__TASK TO COMPLETE__.
Copy out exactly the lines below that run from the one holding "potassium aurate(III) (KAuO2)" to the one holding "InLaS2 (R-3m) was", keeping both of those lines and no others.

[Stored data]
□ □ □ □
Within PBEsol, InTi3 (I4/mmm) (+2% strain applied along the [001] axis) is found to have a lowest zone-center optical phonon frequency (negative if imaginary) of 129.3 cm^-1.

potassium aurate(III) (KAuO2) (C2/m) was studied in mBJ, where its orientationally averaged effective hole mass (harmonic average) equals 2.196 m_0.

Ti2SnN (R3m) was studied in HSE06, where its formation enthalpy equals -1.10 eV per atom.

InLaS2 (R-3m) was studied in MACE-MPA-0 (machine-learned potential), where its Voigt–Reuss–Hill shear modulus equals 16.71 GPa, its Young's modulus E in the Hill approximation equals 42.98 GPa, its second-order elastic constant C11 equals 69.72 GPa, its second-order elastic constant C12 equals 21.23 GPa, its second-order elastic constant C13 equals 19.55 GPa and its second-order elastic constant C33 equals 47.24 GPa.

CsClF2 (R-3m) was studied in r2SCAN+D4 (remark: doubtful), where its orientationally averaged effective hole mass (harmonic average) equals 4.212 m_0.

Within r2SCAN+rVV10, In2CuAgAu2 (P-4m2) is found to have an electronic DOS in a window of about ±0.2 eV centered on the Fermi energy of 0.355 states/eV per atom.

Within PBEsol, TlAuMg4 (I422) is found to have a formation enthalpy of -0.17 eV per atom.

Within r2SCAN-L, NaHS (I4/m) is found to have a cell volume per atom of 16.6 A^3/atom.

VTa2HfC2 (Pm) was studied in r²SCAN, where its formation enthalpy equals -0.63 eV per atom.

Pd2PtMg (P4/mmm) (+2% isotropic strain within the (001) plane) was studied in vdW-DF-cx, where its lowest zone-center optical phonon frequency (negative if imaginary) equals 121.5 cm^-1.

Lu2TeH4 (R-3m) was studied in HSE06, where its cell volume per atom equals 12.9 A^3/atom.

Within r2SCAN+rVV10, Pt2ZrSe4Te2 (P-3m1) (remark: without LO-TO splitting) is found to have a highest optical phonon frequency at Γ of 256 cm^-1.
□ □ □ □
__RESULT OF THIS TASK__.
potassium aurate(III) (KAuO2) (C2/m) was studied in mBJ, where its orientationally averaged effective hole mass (harmonic average) equals 2.196 m_0.

Ti2SnN (R3m) was studied in HSE06, where its formation enthalpy equals -1.10 eV per atom.

InLaS2 (R-3m) was studied in MACE-MPA-0 (machine-learned potential), where its Voigt–Reuss–Hill shear modulus equals 16.71 GPa, its Young's modulus E in the Hill approximation equals 42.98 GPa, its second-order elastic constant C11 equals 69.72 GPa, its second-order elastic constant C12 equals 21.23 GPa, its second-order elastic constant C13 equals 19.55 GPa and its second-order elastic constant C33 equals 47.24 GPa.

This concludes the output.